Task to complete — All of the records below are to be copied exactly.

Given data —
+ + + + + + +

Calculated properties

crystal, space group, theory, remark, result
Sr4Ca3Ag2, C2/m, DFT (r2SCAN), -, stiffness matrix element C46 -0.9 GPa
Sr3GeSe4, Pmn2_1, r2SCAN+rVV10, -, stiffness matrix element C44 15.3 GPa; stiffness matrix element C55 11.4 GPa; stiffness matrix element C66 13.7 GPa
Ru2B3, P6_3/mmc, DFT (r2SCAN), -, stiffness matrix element C11 496 GPa; stiffness matrix element C12 206 GPa; stiffness matrix element C13 167 GPa; stiffness matrix element C33 839 GPa; stiffness matrix element C44 203 GPa
CrTi2Te6, C2/m, r2SCAN+rVV10, -, stiffness matrix element C44 20.4 GPa; stiffness matrix element C55 12.7 GPa; stiffness matrix element C66 22.1 GPa; stiffness matrix element C15 4.4 GPa; stiffness matrix element C25 2.7 GPa; stiffness matrix element C35 8.8 GPa
La3AsS2, Immm, r2SCAN+rVV10, -, stiffness matrix element C44 27.9 GPa; stiffness matrix element C55 85.3 GPa; stiffness matrix element C66 28.9 GPa
KFeHBP2O9, P-1, r2SCAN+U, -, stiffness matrix element C11 140 GPa; stiffness matrix element C12 39.5 GPa; stiffness matrix element C13 43.1 GPa; stiffness matrix element C22 81.7 GPa; stiffness matrix element C23 60.7 GPa; stiffness matrix element C33 139 GPa
La2Fe5B4, Fmmm, DFT (r2SCAN), -, stiffness matrix element C44 101 GPa; stiffness matrix element C55 110 GPa; stiffness matrix element C66 56.5 GPa
chopinite Mg3(PO4)2, -, DFT (r2SCAN), -, stiffness matrix element C46 -13.7 GPa
InSiS3, C2/m, r2SCAN+rVV10, -, stiffness matrix element C46 -2.8 GPa
Ba3SrY2Sb2O12, R3, DFT (r2SCAN), -, stiffness matrix element C15 8.2 GPa
Sc2C, Cmcm, DFT (r2SCAN), elastically unstable, stiffness matrix element C44 77.6 GPa; stiffness matrix element C55 56.3 GPa; stiffness matrix element C66 -38.4 GPa
Hf2TiNiIr2Al3, Amm2, DFT (r2SCAN), -, stiffness matrix element C44 83.7 GPa; stiffness matrix element C55 115 GPa; stiffness matrix element C66 118 GPa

+ + + + + + +

Reply —
Calculated properties

crystal, space group, theory, remark, result
Sr4Ca3Ag2, C2/m, DFT (r2SCAN), -, stiffness matrix element C46 -0.9 GPa
Sr3GeSe4, Pmn2_1, r2SCAN+rVV10, -, stiffness matrix element C44 15.3 GPa; stiffness matrix element C55 11.4 GPa; stiffness matrix element C66 13.7 GPa
Ru2B3, P6_3/mmc, DFT (r2SCAN), -, stiffness matrix element C11 496 GPa; stiffness matrix element C12 206 GPa; stiffness matrix element C13 167 GPa; stiffness matrix element C33 839 GPa; stiffness matrix element C44 203 GPa
CrTi2Te6, C2/m, r2SCAN+rVV10, -, stiffness matrix element C44 20.4 GPa; stiffness matrix element C55 12.7 GPa; stiffness matrix element C66 22.1 GPa; stiffness matrix element C15 4.4 GPa; stiffness matrix element C25 2.7 GPa; stiffness matrix element C35 8.8 GPa
La3AsS2, Immm, r2SCAN+rVV10, -, stiffness matrix element C44 27.9 GPa; stiffness matrix element C55 85.3 GPa; stiffness matrix element C66 28.9 GPa
KFeHBP2O9, P-1, r2SCAN+U, -, stiffness matrix element C11 140 GPa; stiffness matrix element C12 39.5 GPa; stiffness matrix element C13 43.1 GPa; stiffness matrix element C22 81.7 GPa; stiffness matrix element C23 60.7 GPa; stiffness matrix element C33 139 GPa
La2Fe5B4, Fmmm, DFT (r2SCAN), -, stiffness matrix element C44 101 GPa; stiffness matrix element C55 110 GPa; stiffness matrix element C66 56.5 GPa
chopinite Mg3(PO4)2, -, DFT (r2SCAN), -, stiffness matrix element C46 -13.7 GPa
InSiS3, C2/m, r2SCAN+rVV10, -, stiffness matrix element C46 -2.8 GPa
Ba3SrY2Sb2O12, R3, DFT (r2SCAN), -, stiffness matrix element C15 8.2 GPa
Sc2C, Cmcm, DFT (r2SCAN), elastically unstable, stiffness matrix element C44 77.6 GPa; stiffness matrix element C55 56.3 GPa; stiffness matrix element C66 -38.4 GPa
Hf2TiNiIr2Al3, Amm2, DFT (r2SCAN), -, stiffness matrix element C44 83.7 GPa; stiffness matrix element C55 115 GPa; stiffness matrix element C66 118 GPa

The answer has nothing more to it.